--- Task prompt ---
Both the line below containing "mean Bader atomic volume of strontium: 20.0" and the line containing "mean Bader atomic volume of sulfur: 23.7 Å3", along with every line between them, should be repeated exactly; no other line belongs in the answer.

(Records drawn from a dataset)

## TaMnRu2 (Fm-3m)
r2SCAN results
mean Bader atomic volume of tantalum: 13.0 Å3
mean Bader atomic volume of manganese: 10.6 Å3
mean Bader atomic volume of ruthenium: 17.7 Å3

## Y3In3Al (C2/m)
r2SCAN results
mean Bader atomic volume of yttrium: 18.8 Å3
mean Bader atomic volume of indium: 35.0 Å3
mean Bader atomic volume of aluminum: 21.4 Å3

## MnNi4 (Immm)
r2SCAN results
mean Bader atomic volume of manganese: 10.5 Å3
mean Bader atomic volume of nickel: 11.3 Å3

## Ce(TeO3)2 (P2_1/c)
r2SCAN results
mean Bader atomic volume of cerium: 15.4 Å3
mean Bader atomic volume of tellurium: 18.2 Å3
mean Bader atomic volume of oxygen: 14.6 Å3

## K2TiMo3O12 (R-3m)
r2SCAN results
mean Bader atomic volume of potassium: 23.8 Å3
mean Bader atomic volume of titanium: 6.7 Å3
mean Bader atomic volume of molybdenum: 8.4 Å3
mean Bader atomic volume of oxygen: 15.2 Å3

## Pd3Ge (Pnma)
r2SCAN results
mean Bader atomic volume of palladium: 16.1 Å3
mean Bader atomic volume of germanium: 12.2 Å3

## SrGe5 (Imma)
r2SCAN results
mean Bader atomic volume of strontium: 20.0 Å3
mean Bader atomic volume of germanium: 22.8 Å3

## In7Ga2Sn2 (C2/m)
r2SCAN results
mean Bader atomic volume of indium: 25.9 Å3
mean Bader atomic volume of gallium: 21.8 Å3
mean Bader atomic volume of tin: 27.5 Å3

## Sc2In2S (R-3m)
r2SCAN results
mean Bader atomic volume of scandium: 12.2 Å3
mean Bader atomic volume of indium: 32.4 Å3
mean Bader atomic volume of sulfur: 23.7 Å3

## C22H28N2O6 (P-1)
r2SCAN+rVV10 results
mean Bader atomic volume of carbon: 10.2 Å3
mean Bader atomic volume of hydrogen: 5.4 Å3
mean Bader atomic volume of oxygen: 15.9 Å3
mean Bader atomic volume of nitrogen: 12.9 Å3

## Ba2YPt4Sn3 (P-4m2)
r2SCAN results
mean Bader atomic volume of barium: 26.0 Å3
mean Bader atomic volume of yttrium: 16.5 Å3
mean Bader atomic volume of platinum: 28.5 Å3
mean Bader atomic volume of tin: 22.4 Å3

## C3H6ClN3 (P2_1/c)
r2SCAN+rVV10 results
mean Bader atomic volume of carbon: 10.3 Å3
mean Bader atomic volume of hydrogen: 4.3 Å3
mean Bader atomic volume of nitrogen: 13.3 Å3
mean Bader atomic volume of chlorine: 35.5 Å3

## ScPd12Bi3 (P4/mmm)
r2SCAN results
mean Bader atomic volume of scandium: 10.0 Å3
mean Bader atomic volume of palladium: 16.9 Å3
mean Bader atomic volume of bismuth: 18.7 Å3

## RbBa2PtO4 (I4/mmm)
r2SCAN results
mean Bader atomic volume of rubidium: 21.4 Å3
mean Bader atomic volume of barium: 23.9 Å3
mean Bader atomic volume of platinum: 19.9 Å3
mean Bader atomic volume of oxygen: 14.3 Å3

## Ca2Rh3In (R-3m)
r2SCAN results
mean Bader atomic volume of calcium: 13.4 Å3
mean Bader atomic volume of rhodium: 22.8 Å3
mean Bader atomic volume of indium: 19.6 Å3

## Sr12Zn6Al (Im-3)
r2SCAN results
mean Bader atomic volume of strontium: 27.7 Å3
mean Bader atomic volume of zinc: 44.7 Å3
mean Bader atomic volume of aluminum: 77.3 Å3

## SrMg4In4 (P42/nmc)
r2SCAN results
mean Bader atomic volume of strontium: 23.8 Å3
mean Bader atomic volume of magnesium: 9.1 Å3
mean Bader atomic volume of indium: 44.9 Å3

## V3W3Cr (P-1)
r2SCAN results
mean Bader atomic volume of vanadium: 11.2 Å3
mean Bader atomic volume of tungsten: 17.7 Å3
mean Bader atomic volume of chromium: 12.3 Å3

## Ba2PdAu (P2_1/m)
r2SCAN results
mean Bader atomic volume of barium: 29.9 Å3
mean Bader atomic volume of palladium: 33.9 Å3
mean Bader atomic volume of gold: 35.6 Å3

## Ba2RhZnN (P2_1/m)
r2SCAN+rVV10 results
mean Bader atomic volume of barium: 28.6 Å3
mean Bader atomic volume of rhodium: 26.2 Å3
mean Bader atomic volume of zinc: 28.3 Å3
mean Bader atomic volume of nitrogen: 17.2 Å3

## Ca8Rh2Pd (Cm)
r2SCAN results
mean Bader atomic volume of calcium: 19.6 Å3
mean Bader atomic volume of rhodium: 58.7 Å3
mean Bader atomic volume of palladium: 52.5 Å3

## ZrNiB4 (Pbam)
r2SCAN results
mean Bader atomic volume of zirconium: 11.5 Å3
mean Bader atomic volume of nickel: 9.4 Å3
mean Bader atomic volume of boron: 8.1 Å3

## Ba4Pd (C2/c)
r2SCAN+rVV10 results
mean Bader atomic volume of barium: 55.6 Å3
mean Bader atomic volume of palladium: 45.0 Å3

## Sc3Ru3Sn2Si (P-62m)
r2SCAN results
mean Bader atomic volume of scandium: 10.7 Å3
mean Bader atomic volume of ruthenium: 21.1 Å3
mean Bader atomic volume of tin: 25.3 Å3
mean Bader atomic volume of silicon: 11.7 Å3

## Ca11Mn2N10 (Cm)
r2SCAN results
mean Bader atomic volume of calcium: 14.1 Å3
mean Bader atomic volume of manganese: 17.2 Å3
mean Bader atomic volume of nitrogen: 21.4 Å3

## UMoB4 (Pbam)
r2SCAN results
mean Bader atomic volume of uranium: 17.2 Å3
mean Bader atomic volume of molybdenum: 12.7 Å3
mean Bader atomic volume of boron: 8.3 Å3

## Na2In2SnSe6 (C2/m)
r2SCAN+rVV10 results
mean Bader atomic volume of sodium: 9.7 Å3
mean Bader atomic volume of indium: 16.5 Å3
mean Bader atomic volume of tin: 16.6 Å3
mean Bader atomic volume of selenium: 35.0 Å3

## NaLuPd6O8 (Pm-3)
r2SCAN results
mean Bader atomic volume of sodium: 8.0 Å3
mean Bader atomic volume of lutetium: 11.3 Å3
mean Bader atomic volume of palladium: 14.5 Å3
mean Bader atomic volume of oxygen: 10.4 Å3

## Heusler Ni2MnGe (Fm-3m)
r2SCAN results
mean Bader atomic volume of nickel: 11.8 Å3
mean Bader atomic volume of manganese: 10.2 Å3
mean Bader atomic volume of germanium: 14.1 Å3

## RbSeO3F (Pnma)
r2SCAN results
mean Bader atomic volume of rubidium: 26.3 Å3
mean Bader atomic volume of selenium: 8.7 Å3
mean Bader atomic volume of oxygen: 18.4 Å3
mean Bader atomic volume of fluorine: 16.2 Å3

## manganese mononitride (MnN) (F-43m)
r2SCAN results
mean Bader atomic volume of manganese: 9.5 Å3
mean Bader atomic volume of nitrogen: 12.4 Å3

## K3Co2F7 (C2)
r2SCAN+U results
mean Bader atomic volume of potassium: 18.6 Å3
mean Bader atomic volume of cobalt: 8.8 Å3
mean Bader atomic volume of fluorine: 14.3 Å3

--- Solution to this task ---
mean Bader atomic volume of strontium: 20.0 Å3
mean Bader atomic volume of germanium: 22.8 Å3

## In7Ga2Sn2 (C2/m)
r2SCAN results
mean Bader atomic volume of indium: 25.9 Å3
mean Bader atomic volume of gallium: 21.8 Å3
mean Bader atomic volume of tin: 27.5 Å3

## Sc2In2S (R-3m)
r2SCAN results
mean Bader atomic volume of scandium: 12.2 Å3
mean Bader atomic volume of indium: 32.4 Å3
mean Bader atomic volume of sulfur: 23.7 Å3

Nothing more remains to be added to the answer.